Work request → Return each line of the entries that holds the string "band".

Exercise inputs →
═══

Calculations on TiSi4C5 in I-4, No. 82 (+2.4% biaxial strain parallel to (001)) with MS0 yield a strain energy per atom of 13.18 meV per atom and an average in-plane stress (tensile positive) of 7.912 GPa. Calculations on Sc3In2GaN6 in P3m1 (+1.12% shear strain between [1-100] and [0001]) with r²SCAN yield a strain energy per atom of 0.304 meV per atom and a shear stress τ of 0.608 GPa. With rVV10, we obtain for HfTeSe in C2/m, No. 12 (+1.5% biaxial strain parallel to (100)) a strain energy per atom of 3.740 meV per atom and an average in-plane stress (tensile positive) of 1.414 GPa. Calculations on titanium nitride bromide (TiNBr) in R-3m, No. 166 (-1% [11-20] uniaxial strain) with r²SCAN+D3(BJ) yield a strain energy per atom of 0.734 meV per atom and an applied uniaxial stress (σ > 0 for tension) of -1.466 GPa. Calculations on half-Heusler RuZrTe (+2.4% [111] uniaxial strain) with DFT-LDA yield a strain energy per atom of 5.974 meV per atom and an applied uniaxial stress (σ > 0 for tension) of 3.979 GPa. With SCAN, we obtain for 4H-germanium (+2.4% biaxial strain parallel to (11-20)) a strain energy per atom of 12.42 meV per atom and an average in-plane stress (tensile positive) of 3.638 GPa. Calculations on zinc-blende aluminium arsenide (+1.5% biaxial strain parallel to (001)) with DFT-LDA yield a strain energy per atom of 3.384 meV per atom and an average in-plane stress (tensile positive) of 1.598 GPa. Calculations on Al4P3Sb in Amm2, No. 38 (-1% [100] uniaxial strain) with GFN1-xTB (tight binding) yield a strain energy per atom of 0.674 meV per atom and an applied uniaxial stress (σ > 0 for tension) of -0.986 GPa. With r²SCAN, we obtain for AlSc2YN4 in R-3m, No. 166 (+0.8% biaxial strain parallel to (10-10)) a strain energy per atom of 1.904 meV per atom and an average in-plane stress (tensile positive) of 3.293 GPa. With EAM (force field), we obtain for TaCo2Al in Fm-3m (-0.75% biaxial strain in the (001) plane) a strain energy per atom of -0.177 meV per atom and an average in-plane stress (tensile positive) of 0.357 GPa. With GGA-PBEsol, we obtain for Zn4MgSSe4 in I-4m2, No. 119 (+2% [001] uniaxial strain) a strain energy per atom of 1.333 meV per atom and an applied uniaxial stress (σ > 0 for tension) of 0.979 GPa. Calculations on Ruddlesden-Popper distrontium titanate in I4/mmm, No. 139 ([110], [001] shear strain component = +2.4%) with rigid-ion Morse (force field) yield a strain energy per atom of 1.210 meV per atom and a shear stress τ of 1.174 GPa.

═══

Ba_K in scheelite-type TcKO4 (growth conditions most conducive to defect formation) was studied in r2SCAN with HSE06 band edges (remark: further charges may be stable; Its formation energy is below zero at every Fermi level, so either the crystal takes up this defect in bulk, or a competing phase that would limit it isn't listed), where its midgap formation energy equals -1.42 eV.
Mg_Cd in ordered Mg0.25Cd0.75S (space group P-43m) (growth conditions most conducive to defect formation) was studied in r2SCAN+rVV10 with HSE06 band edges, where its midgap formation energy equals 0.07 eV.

═══

Answer section →
Ba_K in scheelite-type TcKO4 (growth conditions most conducive to defect formation) was studied in r2SCAN with HSE06 band edges (remark: further charges may be stable; Its formation energy is below zero at every Fermi level, so either the crystal takes up this defect in bulk, or a competing phase that would limit it isn't listed), where its midgap formation energy equals -1.42 eV.
Mg_Cd in ordered Mg0.25Cd0.75S (space group P-43m) (growth conditions most conducive to defect formation) was studied in r2SCAN+rVV10 with HSE06 band edges, where its midgap formation energy equals 0.07 eV.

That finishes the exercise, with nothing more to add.